PROMPT:
Each line from the one containing "Q: What does" to the end of the listing below should be output exactly; no other line is wanted.

DATASET SECTION:
Estimates from a network trained on simulations (not simulated directly)

Q: What does ML-r²SCAN give for Eu3Co6SiP16 (#139)?
A: The magnetisation μ0M is 0.497 T.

EXERCISE RESPONSE:
Q: What does ML-r²SCAN give for Eu3Co6SiP16 (#139)?
A: The magnetisation μ0M is 0.497 T.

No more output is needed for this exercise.